#### ACTIVITY:
From the entries below, transcribe exactly the lines between the line holding "A: The a is" and the line holding "Task: estimate the DFT (PBEsol)", inclusive; skip all other lines.

#### INPUT:

┏━━

Task: estimate the r²SCAN+D3(BJ) result for a P_S center (next to 1 Mo and 2 Ti) in monoclinic Mo₃TiS₂Se₆ (space group Cm, No. 8) (1-in-4 replacement).
Answer: DOS within ~0.4 eV of E_F 0.329 states/eV per atom

Q: What does hybrid DFT (HSE06) give for tetragonal Ga₃Fe (space group P4₂/mnm, No. 136)?
A: The calculated widest DOS gap near the Fermi level E_F is 0.925 eV and the calculated energy separation between the highest filled and lowest empty states is 0.925 eV.

Task: estimate the HSE12 result for AgZn4 (space group I4/mmm).
Answer: calculated E_g 0.00 eV

Q: What does PBE0 give for BaCF (space group C2/m)?
A: The calculated widest DOS gap near the Fermi level E_F is 5.397 eV and the calculated energy separation between the highest filled and lowest empty states is 5.397 eV.

Q: What does SevenNet-0 (machine-learned potential) give for tetragonal Pd₂Pt₅Mg (space group I4/mmm, No. 139)?
A: The ΔE_f is -0.30 eV per atom.

Task: estimate the DFT (r2SCAN) result for a (100)-oriented surface of orthorhombic Hg₂MgSe₃ (space group Imm2, No. 44) (10.8 Å thick film).
Answer: E_vac − E_CBM 4.54 eV

Q: What does hybrid DFT (HSE06) give for InAsS3Se (space group P1)?
A: The a is 5.893 Å, the lattice constant b is 6.010 Å, the unit-cell parameter c is 6.289 Å, the D_calc is 3.616 g/cc, the average nearest-neighbor distance is 2.247 Å and the As–neighbour distance averaged over the 4 closest atoms is 2.206 Å.

Task: estimate the DFT (PBEsol) result for orthorhombic HfInAgS₃ (space group Cmcm, No. 63).
Answer: ΔE_f -0.91 eV per atom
Simulation summary

Task: estimate the HSE06 + spin-orbit coupling result for holes in the valence band of SnCuSbSe₃ (P2₁/m, no. 11).
Answer: thermopower S with 1e+18 carriers/cm³ at 900 K 80 μV/K, thermopower S with 1e+19 carriers/cm³ at 900 K 370 μV/K, thermopower S with 1e+20 carriers/cm³ at 900 K 254 μV/K and thermopower S with 1e+21 carriers/cm³ at 900 K 98 μV/K

Task: estimate the r2SCAN + spin-orbit coupling result for conduction-band electrons in AlKSi₃O₈ (P1̄, no. 2).
Answer: thermopower S with 1e+18 carriers/cm³ at 900 K -548 μV/K, thermopower S with 1e+19 carriers/cm³ at 900 K -352 μV/K and thermopower S with 1e+20 carriers/cm³ at 900 K -167 μV/K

┗━━

#### RESPONSE BELOW:
A: The a is 5.893 Å, the lattice constant b is 6.010 Å, the unit-cell parameter c is 6.289 Å, the D_calc is 3.616 g/cc, the average nearest-neighbor distance is 2.247 Å and the As–neighbour distance averaged over the 4 closest atoms is 2.206 Å.

Task: estimate the DFT (PBEsol) result for orthorhombic HfInAgS₃ (space group Cmcm, No. 63).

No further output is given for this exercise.